_Brief_
Repeat the lines from the line with "With transition-state theory on HSE06-D3(BJ)//r2SCAN+rVV10, we" to the line with "Calculations on the reaction SiH2I2" in the listing below, keeping both end lines and adding nothing.
________
Calculations on the reaction [C2H3O2]* + Ru(tmm)(CO)3 → [C2H3O2]Ru(tmm)(CO)2* + CO (Ru(tmm)(CO)3 = tricarbonyl(trimethylenemethane)ruthenium) at a full inhibitor layer of acetic acid (bound by AcOH + OH* → C2H3O2* + H2O; 6.7 per nm²), less one molecule per cell, on amorphous HfO2 with 6.7 OH/nm² (at a gas pressure of 10 Pa, in a 1.19 nm² simulation cell) with transition-state theory on HSE06-D3(BJ)//r2SCAN+rVV10 (remark: not checked against measurements; an unconfirmed saddle; one patch of a glass that a learned potential made; with estimated vibrations) yield an activation energy of the reaction from the adsorbed state, from the local Arrhenius slope at 250 °C of 1.74 eV, a log10(k/s⁻¹) from the adsorbed state at 250 °C of -3.5, a common logarithm of the rate coefficient for the reverse process (per second) at 250 °C of 5.8 and a log10 of the reactive uptake coefficient at 250 °C of -16.8.
With transition-state theory on HSE06-D3(BJ)//r2SCAN+rVV10, we obtain for the reaction O-H* + Ru(C6H6)(chd) → O-Ru(C6H6)(chd·H)* (Ru(C6H6)(chd) = (benzene)(1,3-cyclohexadiene)ruthenium) at a full inhibitor layer of acetic acid (bound by AcOH + OH* → C2H3O2* + H2O; 0.7 per nm²) on methyl-functionalized amorphous SiO2 (model of SiOCH) with 2.8 Si-CH3/nm² and 1.4 OH/nm² (at a gas pressure of 10 Pa, in a 1.45 nm² simulation cell) (remark: not checked against measurements; a spectator ligand has slipped on or left its metal; from a constrained structure, not a true saddle; one patch of a glass that a learned potential made; the slab may have a lower form; with estimated vibrations) an activation energy of the reaction from the adsorbed state, from the local Arrhenius slope at 250 °C of 2.22 eV, a log10(k/s⁻¹) from the adsorbed state at 250 °C of -9.9, a common logarithm of the rate coefficient for the reverse process (per second) at 250 °C of 6.1 and a log10 of the forward rate per site in s⁻¹ at 250 °C, ignoring the reverse reaction of -18.0.
Calculations on the reaction SiH2I2 → SiH2I* + I* at a full inhibitor layer of butanethiol (bound by BuSH → C4H9S* + ½ H2; 5.6 per nm²), less one molecule per cell, on bare TiN(100) slab (at a gas pressure of 10 Pa, in a 1.78 nm² simulation cell) with transition-state theory on rev-vdW-DF2//r2SCAN+rVV10 (remark: not checked against measurements; from a constrained structure, not a true saddle; the reference layer relaxed to a lower form; the top may be a constrained point on the way into the layer; with estimated vibrations) yield an activation energy of the reaction from the adsorbed state, from the local Arrhenius slope at 400 °C of 0.47 eV, a log10(k/s⁻¹) from the adsorbed state at 400 °C of 8.6, a common logarithm of the rate coefficient for the reverse process (per second) at 400 °C of 8.2 and a log10 of the forward rate per site in s⁻¹ at 400 °C, ignoring the reverse reaction of -2.4.
With transition-state theory on r2SCAN+rVV10, we obtain for the reaction N-H* + Hf(OiPr)4 → N-Hf(OiPr)3* + iPrOH (Hf(OiPr)4 = tetraisopropoxohafnium) at a full inhibitor layer of acetylacetone (enol) (bound by Hacac + NH2* → C5H7O2* + NH3; 3.4 per nm²) on amorphous Si3N4, surface groups: 4.3 NH2/nm² + 4.3 NH/nm² (at a gas pressure of 10 Pa, in a 1.16 nm² simulation cell) (remark: not checked against measurements; crowded by its periodic images; from a constrained structure, not a true saddle; its edge-sharing tetrahedra may be unusually reactive; one patch of a glass that a learned potential made; the slab has a lower form; with estimated vibrations) an activation energy of the reaction from the adsorbed state, from the local Arrhenius slope at 250 °C of 5.42 eV, a log10(A / s⁻¹) for the reaction from the adsorbed state at 250 °C of 13.1 and a log10(k/s⁻¹) from the adsorbed state at 250 °C of -39.1.
Calculations on the reaction SiMe3(NMe2) → C5H14NSi* + H* (by C-H scission, on the surface's metal atoms; SiMe3(NMe2) = (dimethylamino)trimethylsilane) on W(110), with half a layer of O in threefold hollows (2×1) (1.13 nm² cell, gas at 10 Pa) with transition-state theory on rev-vdW-DF2//r2SCAN+rVV10 (remark: this method missed its lab check on sticking probabilities; a lower path may exist) yield an activation energy of the reaction from the adsorbed state, from the local Arrhenius slope at 250 °C of 0.20 eV, a log10(k/s⁻¹) from the adsorbed state at 250 °C of 11.6, a common logarithm of the rate coefficient for the reverse process (per second) at 250 °C of 11.9 and a log10 of the reactive uptake coefficient at 250 °C of -0.6.
With transition-state theory on optB88-vdW//r2SCAN+rVV10, we obtain for the reaction Hf(NEtMe)4 → C12H31HfN4* + H* (by C-H scission; Hf(NEtMe)4 = tetrakis(ethylmethylamido)hafnium) at a full inhibitor layer of butanethiol (bound by BuSH → C4H9S* + ½ H2; 5.7 per nm²), less one molecule per cell, on clean ruthenium (0001) surface (at a gas pressure of 10 Pa, in a 1.57 nm² simulation cell) (remark: not checked against measurements; with estimated vibrations) an activation energy of the reaction from the adsorbed state, from the local Arrhenius slope at 250 °C of 1.88 eV, a log10(k/s⁻¹) from the adsorbed state at 250 °C of -8.4, a common logarithm of the rate coefficient for the reverse process (per second) at 250 °C of 8.5 and a log10 of the reactive uptake coefficient at 250 °C of -20.2.
Calculations on the reaction RuO4 → RuO3* + O* on clean copper (111) surface (at a gas pressure of 10 Pa, in a 0.88 nm² simulation cell) with transition-state theory on rev-vdW-DF2//r2SCAN+rVV10 (remark: this method missed its lab check on sticking probabilities; a higher saddle may lie on the way) yield an activation energy of the reaction from the adsorbed state, from the local Arrhenius slope at 250 °C of 0.78 eV, a log10(k/s⁻¹) from the adsorbed state at 250 °C of 5.6, a common logarithm of the rate coefficient for the reverse process (per second) at 250 °C of 8.6 and a log10 of the forward rate per site in s⁻¹ at 250 °C, ignoring the reverse reaction of 4.2.
Calculations on the reaction Mo(CO)6 → Mo(CO)5* + CO at a full inhibitor layer of pyridine (bound by pyridine → pyridine*; 0.9 per nm²) on amorphous Al2O3 with 7.2 OH/nm² (at a gas pressure of 10 Pa, in a 1.11 nm² simulation cell) with transition-state theory on r2SCAN+rVV10 (remark: not checked against measurements; one patch of a glass that a learned potential made; the slab has a lower form; with estimated vibrations) yield an activation energy of the reaction from the adsorbed state, from the local Arrhenius slope at 250 °C of 1.11 eV, a log10(A / s⁻¹) for the reaction from the adsorbed state at 250 °C of 12.3, a log10(k/s⁻¹) from the adsorbed state at 250 °C of 1.6, a common logarithm of the rate coefficient for the reverse process (per second) at 250 °C of 7.0 and a log10 of the reactive uptake coefficient at 250 °C of -7.4.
________
_Response_
With transition-state theory on HSE06-D3(BJ)//r2SCAN+rVV10, we obtain for the reaction O-H* + Ru(C6H6)(chd) → O-Ru(C6H6)(chd·H)* (Ru(C6H6)(chd) = (benzene)(1,3-cyclohexadiene)ruthenium) at a full inhibitor layer of acetic acid (bound by AcOH + OH* → C2H3O2* + H2O; 0.7 per nm²) on methyl-functionalized amorphous SiO2 (model of SiOCH) with 2.8 Si-CH3/nm² and 1.4 OH/nm² (at a gas pressure of 10 Pa, in a 1.45 nm² simulation cell) (remark: not checked against measurements; a spectator ligand has slipped on or left its metal; from a constrained structure, not a true saddle; one patch of a glass that a learned potential made; the slab may have a lower form; with estimated vibrations) an activation energy of the reaction from the adsorbed state, from the local Arrhenius slope at 250 °C of 2.22 eV, a log10(k/s⁻¹) from the adsorbed state at 250 °C of -9.9, a common logarithm of the rate coefficient for the reverse process (per second) at 250 °C of 6.1 and a log10 of the forward rate per site in s⁻¹ at 250 °C, ignoring the reverse reaction of -18.0.
Calculations on the reaction SiH2I2 → SiH2I* + I* at a full inhibitor layer of butanethiol (bound by BuSH → C4H9S* + ½ H2; 5.6 per nm²), less one molecule per cell, on bare TiN(100) slab (at a gas pressure of 10 Pa, in a 1.78 nm² simulation cell) with transition-state theory on rev-vdW-DF2//r2SCAN+rVV10 (remark: not checked against measurements; from a constrained structure, not a true saddle; the reference layer relaxed to a lower form; the top may be a constrained point on the way into the layer; with estimated vibrations) yield an activation energy of the reaction from the adsorbed state, from the local Arrhenius slope at 400 °C of 0.47 eV, a log10(k/s⁻¹) from the adsorbed state at 400 °C of 8.6, a common logarithm of the rate coefficient for the reverse process (per second) at 400 °C of 8.2 and a log10 of the forward rate per site in s⁻¹ at 400 °C, ignoring the reverse reaction of -2.4.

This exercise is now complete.